» Problem
Among the lines below, take the one holding "amorphous 54La2O3·27In2O3·19B2O3 &", the one holding "ScPd4 intermetallic &", and all lines between them. Set them down exactly.

» Provided information
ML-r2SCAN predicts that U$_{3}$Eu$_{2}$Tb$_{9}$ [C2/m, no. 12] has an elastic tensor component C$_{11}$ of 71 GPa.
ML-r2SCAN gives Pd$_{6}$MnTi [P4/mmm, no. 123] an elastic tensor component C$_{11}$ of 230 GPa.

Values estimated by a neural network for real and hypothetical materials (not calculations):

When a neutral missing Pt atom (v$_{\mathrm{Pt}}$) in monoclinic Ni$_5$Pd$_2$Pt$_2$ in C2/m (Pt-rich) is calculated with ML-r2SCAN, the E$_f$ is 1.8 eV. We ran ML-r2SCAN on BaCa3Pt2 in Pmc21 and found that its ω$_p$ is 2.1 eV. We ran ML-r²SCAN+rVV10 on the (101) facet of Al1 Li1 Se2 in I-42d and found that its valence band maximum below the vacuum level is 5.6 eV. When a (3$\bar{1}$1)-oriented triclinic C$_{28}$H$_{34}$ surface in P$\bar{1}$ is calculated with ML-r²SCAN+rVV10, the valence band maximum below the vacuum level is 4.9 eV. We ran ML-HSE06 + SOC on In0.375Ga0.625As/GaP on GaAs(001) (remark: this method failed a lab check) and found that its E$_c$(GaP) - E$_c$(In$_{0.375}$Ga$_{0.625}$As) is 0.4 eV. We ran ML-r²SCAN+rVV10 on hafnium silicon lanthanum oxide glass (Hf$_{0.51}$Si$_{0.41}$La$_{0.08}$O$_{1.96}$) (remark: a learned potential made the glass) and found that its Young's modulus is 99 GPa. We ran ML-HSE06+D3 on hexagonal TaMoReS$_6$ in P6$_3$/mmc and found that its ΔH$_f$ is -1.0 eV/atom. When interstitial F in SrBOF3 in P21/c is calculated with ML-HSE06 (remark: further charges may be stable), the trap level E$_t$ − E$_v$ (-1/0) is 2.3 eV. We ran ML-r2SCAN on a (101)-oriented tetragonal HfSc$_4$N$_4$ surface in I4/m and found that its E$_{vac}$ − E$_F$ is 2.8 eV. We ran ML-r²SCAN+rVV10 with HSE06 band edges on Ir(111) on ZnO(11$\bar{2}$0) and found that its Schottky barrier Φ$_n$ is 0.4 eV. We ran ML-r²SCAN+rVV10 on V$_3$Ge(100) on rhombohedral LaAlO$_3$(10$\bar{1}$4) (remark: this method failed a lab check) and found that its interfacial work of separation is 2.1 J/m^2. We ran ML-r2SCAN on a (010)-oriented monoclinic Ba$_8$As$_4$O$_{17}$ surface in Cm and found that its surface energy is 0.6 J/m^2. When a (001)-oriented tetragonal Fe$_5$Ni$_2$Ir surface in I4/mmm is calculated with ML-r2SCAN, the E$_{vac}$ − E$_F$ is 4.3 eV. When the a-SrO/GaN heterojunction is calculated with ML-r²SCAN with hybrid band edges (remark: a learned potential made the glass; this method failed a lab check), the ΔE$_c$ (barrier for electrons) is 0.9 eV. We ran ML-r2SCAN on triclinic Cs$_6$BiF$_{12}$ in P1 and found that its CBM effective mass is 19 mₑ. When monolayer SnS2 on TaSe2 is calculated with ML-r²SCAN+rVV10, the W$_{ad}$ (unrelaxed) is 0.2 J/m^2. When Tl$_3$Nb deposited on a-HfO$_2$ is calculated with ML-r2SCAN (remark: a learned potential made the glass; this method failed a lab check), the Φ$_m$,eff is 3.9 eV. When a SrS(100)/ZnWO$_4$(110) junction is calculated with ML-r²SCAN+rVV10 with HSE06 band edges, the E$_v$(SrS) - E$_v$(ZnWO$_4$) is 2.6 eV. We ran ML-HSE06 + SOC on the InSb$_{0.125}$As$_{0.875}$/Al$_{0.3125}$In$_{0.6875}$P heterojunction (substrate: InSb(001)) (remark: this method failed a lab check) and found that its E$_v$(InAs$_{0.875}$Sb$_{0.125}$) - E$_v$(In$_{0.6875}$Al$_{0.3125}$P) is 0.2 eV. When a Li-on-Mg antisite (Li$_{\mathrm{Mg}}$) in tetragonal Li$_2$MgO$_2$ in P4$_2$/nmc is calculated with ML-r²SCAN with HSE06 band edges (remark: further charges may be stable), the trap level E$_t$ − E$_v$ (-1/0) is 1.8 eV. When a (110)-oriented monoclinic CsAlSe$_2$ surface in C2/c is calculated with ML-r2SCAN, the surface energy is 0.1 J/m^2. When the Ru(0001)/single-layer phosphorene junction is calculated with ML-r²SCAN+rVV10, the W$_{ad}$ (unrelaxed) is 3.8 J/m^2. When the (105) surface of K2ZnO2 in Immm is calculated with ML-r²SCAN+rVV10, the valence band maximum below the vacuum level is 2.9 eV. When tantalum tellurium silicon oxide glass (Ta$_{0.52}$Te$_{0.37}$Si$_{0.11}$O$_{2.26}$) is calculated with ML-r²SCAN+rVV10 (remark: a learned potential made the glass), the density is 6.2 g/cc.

--

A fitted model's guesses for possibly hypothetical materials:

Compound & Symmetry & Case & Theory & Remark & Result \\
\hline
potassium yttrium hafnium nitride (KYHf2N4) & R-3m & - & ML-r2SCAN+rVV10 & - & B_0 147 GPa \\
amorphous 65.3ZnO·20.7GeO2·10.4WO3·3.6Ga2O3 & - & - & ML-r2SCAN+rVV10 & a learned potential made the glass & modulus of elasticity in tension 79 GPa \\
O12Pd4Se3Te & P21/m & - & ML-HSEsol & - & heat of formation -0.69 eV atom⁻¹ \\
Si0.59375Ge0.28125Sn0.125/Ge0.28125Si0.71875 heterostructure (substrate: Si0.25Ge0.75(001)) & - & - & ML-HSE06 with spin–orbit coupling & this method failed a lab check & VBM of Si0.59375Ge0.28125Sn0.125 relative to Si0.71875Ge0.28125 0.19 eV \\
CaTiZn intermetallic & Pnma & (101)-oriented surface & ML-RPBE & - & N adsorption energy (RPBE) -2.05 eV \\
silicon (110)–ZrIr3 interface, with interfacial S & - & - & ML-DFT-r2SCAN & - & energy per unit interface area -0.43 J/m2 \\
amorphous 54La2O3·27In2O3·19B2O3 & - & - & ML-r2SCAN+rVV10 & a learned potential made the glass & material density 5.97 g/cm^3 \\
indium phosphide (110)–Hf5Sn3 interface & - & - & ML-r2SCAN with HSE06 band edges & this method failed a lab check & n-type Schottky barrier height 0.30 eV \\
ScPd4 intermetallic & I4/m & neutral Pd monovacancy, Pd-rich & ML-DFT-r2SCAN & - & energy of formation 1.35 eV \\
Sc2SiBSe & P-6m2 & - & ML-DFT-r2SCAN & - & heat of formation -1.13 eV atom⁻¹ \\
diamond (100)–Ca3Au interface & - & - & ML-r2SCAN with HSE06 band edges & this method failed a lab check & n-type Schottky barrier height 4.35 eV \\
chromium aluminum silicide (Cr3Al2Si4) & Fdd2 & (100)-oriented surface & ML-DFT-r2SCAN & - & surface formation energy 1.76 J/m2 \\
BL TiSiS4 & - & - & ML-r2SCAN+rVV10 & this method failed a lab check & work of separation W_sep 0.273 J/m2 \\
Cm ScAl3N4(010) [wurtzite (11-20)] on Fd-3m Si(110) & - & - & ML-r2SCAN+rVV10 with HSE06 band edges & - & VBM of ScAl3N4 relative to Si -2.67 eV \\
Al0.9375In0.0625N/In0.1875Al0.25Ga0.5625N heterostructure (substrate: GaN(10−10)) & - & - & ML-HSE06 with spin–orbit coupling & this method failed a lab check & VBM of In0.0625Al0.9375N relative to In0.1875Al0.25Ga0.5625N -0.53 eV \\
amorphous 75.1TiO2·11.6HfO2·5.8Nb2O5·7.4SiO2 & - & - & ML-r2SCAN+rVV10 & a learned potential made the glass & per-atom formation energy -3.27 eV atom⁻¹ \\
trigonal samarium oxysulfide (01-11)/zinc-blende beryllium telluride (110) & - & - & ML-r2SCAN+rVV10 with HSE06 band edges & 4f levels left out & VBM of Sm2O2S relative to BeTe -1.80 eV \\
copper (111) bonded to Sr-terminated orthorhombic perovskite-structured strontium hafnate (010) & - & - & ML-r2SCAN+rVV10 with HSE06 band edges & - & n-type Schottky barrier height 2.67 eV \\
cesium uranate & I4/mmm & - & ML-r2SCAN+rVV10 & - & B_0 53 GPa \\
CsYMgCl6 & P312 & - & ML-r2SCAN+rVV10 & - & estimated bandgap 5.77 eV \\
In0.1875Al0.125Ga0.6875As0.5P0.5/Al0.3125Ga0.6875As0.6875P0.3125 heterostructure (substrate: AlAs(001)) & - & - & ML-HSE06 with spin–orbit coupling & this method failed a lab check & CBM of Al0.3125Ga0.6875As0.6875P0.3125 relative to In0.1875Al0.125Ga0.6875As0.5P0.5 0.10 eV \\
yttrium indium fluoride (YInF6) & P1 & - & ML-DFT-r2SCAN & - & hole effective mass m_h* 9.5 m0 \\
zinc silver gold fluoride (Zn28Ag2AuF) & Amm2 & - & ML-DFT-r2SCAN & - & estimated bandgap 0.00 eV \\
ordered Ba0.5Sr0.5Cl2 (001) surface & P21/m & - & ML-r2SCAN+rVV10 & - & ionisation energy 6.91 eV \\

» Written solution
amorphous 54La2O3·27In2O3·19B2O3 & - & - & ML-r2SCAN+rVV10 & a learned potential made the glass & material density 5.97 g/cm^3 \\
indium phosphide (110)–Hf5Sn3 interface & - & - & ML-r2SCAN with HSE06 band edges & this method failed a lab check & n-type Schottky barrier height 0.30 eV \\
ScPd4 intermetallic & I4/m & neutral Pd monovacancy, Pd-rich & ML-DFT-r2SCAN & - & energy of formation 1.35 eV \\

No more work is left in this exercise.